EXERCISE GOAL
Starting at the top of the records, output every line through the one that contains "Fermi energy 0.395", keeping each exactly as it appears.

[Collected data entries]

Simulation summary

Q: What does r2SCAN+rVV10 give for WPtNi2 [I-4m2]?
A: The resistivity times mean free path, ρλ (in the basal plane) is 8.912 10⁻¹⁶ Ω m² and the resistivity times mean free path, ρλ (along c) is 29.11 10⁻¹⁶ Ω m².

Task: estimate the WC result for Pb3Hf2SnO9 [P3m1] (remark: doubtful: it includes the strain energy of another functional's geometry).
Answer: energy of formation -2.25 eV/atom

Simulation summary

compound, symmetry, case, theory, remark, result, measured
Rb2AgRhCl6, P-3m1, "(10-10) surface, 12.0 Å film", r²SCAN, -, average nearest-neighbour interatomic distance 2.592 Å; film thickness (nucleus to nucleus) 9.945 Å; minimum interatomic distance 2.368 Å, -
lanthanum ruthenium antimonide (LaRu2Sb2), P4/nmm, -, r²SCAN+SOC, -, density of states within about 0.4 eV of the Fermi energy 0.601 states/eV per atom, -
cadmium tin arsenide (CdSn2As2), R-3m, "(11-20) slab, 4.0 Å thin film", PBEsol, -, vacuum work function 4.47 eV, -
KAgF5, C2/m, "(100) surface, 12.7 Å film", mBEEF, -, vacuum work function 9.17 eV, -
barium titanium oxide (BaTiO3), Pm, "neutral vacancy on the O sublattice (VO) (next to 2 Ti), 30-atom simulation cell", PBE0, "doubtful: the moment doesn't fit the electron count, so bands are partly filled on this k-mesh", theoretical maximum bandgap in the neighbourhood of the Fermi energy 2.430 eV; theoretical energy gap between occupied and unoccupied states 0.000 eV; total magnetic moment per cell 1.5 Bohr magnetons; largest atomic spin magnetic moment 0.360 Bohr magnetons, "undoped BaTiO3 (perovskite, P4mm): band gap 3.3 eV (approximate)"
Zr2SeS, Pc, -, HSE03, doubtful: it includes the strain energy of another functional's geometry, "E_mix (ref. ZrS and ZrSe, both I41md) 25.10 meV atom⁻¹", -
UPtSn, P-62m, -, PBEsol, -, theoretical band gap 0.00 eV, -
(100)-oriented Sb1 Te1 Ti1 surface, Immm, 11.1 Å thin film, HISS, -, vacuum work function 4.53 eV, -
ZrZn3, P63/mmc, "Nb substituting for Zr, 1 in 6", PBEsol, -, density of states within about 0.4 eV of the Fermi energy 0.395 states/eV per atom, -
Sc-Pt-Al compound ScPtAl, Pnma, "(001) slab, 7.5 Å thin film", PBEsol, -, density of states within about 0.2 eV of the Fermi energy 0.613 states/eV per atom, -
cobalt lead silicide (Co11Pb4Si), Pm-3m, -, PBEsol, -, bulk elastic modulus 164 GPa, -
cadmium mercury zinc telluride (Cd3HgZn2Te6), P3m1, "neutral Hg on the Te site (HgTe) (site 4 of 6), 36-atom simulation cell", PBEsol, doubtful, total magnetic moment per cell 0.215 Bohr magnetons; largest atomic spin magnetic moment 0.027 Bohr magnetons, -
Simulation summary

compound	symmetry	theory	least direct gap by G0W0 from r2SCAN [eV]	excess of the least direct gap over the band gap by G0W0 from r2SCAN [eV]
Hf2BiNaO6	Pmn21, no. 31	G₀W₀@r2SCAN	5.13	0.23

SOLUTION TO THIS TASK
Simulation summary

Q: What does r2SCAN+rVV10 give for WPtNi2 [I-4m2]?
A: The resistivity times mean free path, ρλ (in the basal plane) is 8.912 10⁻¹⁶ Ω m² and the resistivity times mean free path, ρλ (along c) is 29.11 10⁻¹⁶ Ω m².

Task: estimate the WC result for Pb3Hf2SnO9 [P3m1] (remark: doubtful: it includes the strain energy of another functional's geometry).
Answer: energy of formation -2.25 eV/atom

Simulation summary

compound, symmetry, case, theory, remark, result, measured
Rb2AgRhCl6, P-3m1, "(10-10) surface, 12.0 Å film", r²SCAN, -, average nearest-neighbour interatomic distance 2.592 Å; film thickness (nucleus to nucleus) 9.945 Å; minimum interatomic distance 2.368 Å, -
lanthanum ruthenium antimonide (LaRu2Sb2), P4/nmm, -, r²SCAN+SOC, -, density of states within about 0.4 eV of the Fermi energy 0.601 states/eV per atom, -
cadmium tin arsenide (CdSn2As2), R-3m, "(11-20) slab, 4.0 Å thin film", PBEsol, -, vacuum work function 4.47 eV, -
KAgF5, C2/m, "(100) surface, 12.7 Å film", mBEEF, -, vacuum work function 9.17 eV, -
barium titanium oxide (BaTiO3), Pm, "neutral vacancy on the O sublattice (VO) (next to 2 Ti), 30-atom simulation cell", PBE0, "doubtful: the moment doesn't fit the electron count, so bands are partly filled on this k-mesh", theoretical maximum bandgap in the neighbourhood of the Fermi energy 2.430 eV; theoretical energy gap between occupied and unoccupied states 0.000 eV; total magnetic moment per cell 1.5 Bohr magnetons; largest atomic spin magnetic moment 0.360 Bohr magnetons, "undoped BaTiO3 (perovskite, P4mm): band gap 3.3 eV (approximate)"
Zr2SeS, Pc, -, HSE03, doubtful: it includes the strain energy of another functional's geometry, "E_mix (ref. ZrS and ZrSe, both I41md) 25.10 meV atom⁻¹", -
UPtSn, P-62m, -, PBEsol, -, theoretical band gap 0.00 eV, -
(100)-oriented Sb1 Te1 Ti1 surface, Immm, 11.1 Å thin film, HISS, -, vacuum work function 4.53 eV, -
ZrZn3, P63/mmc, "Nb substituting for Zr, 1 in 6", PBEsol, -, density of states within about 0.4 eV of the Fermi energy 0.395 states/eV per atom, -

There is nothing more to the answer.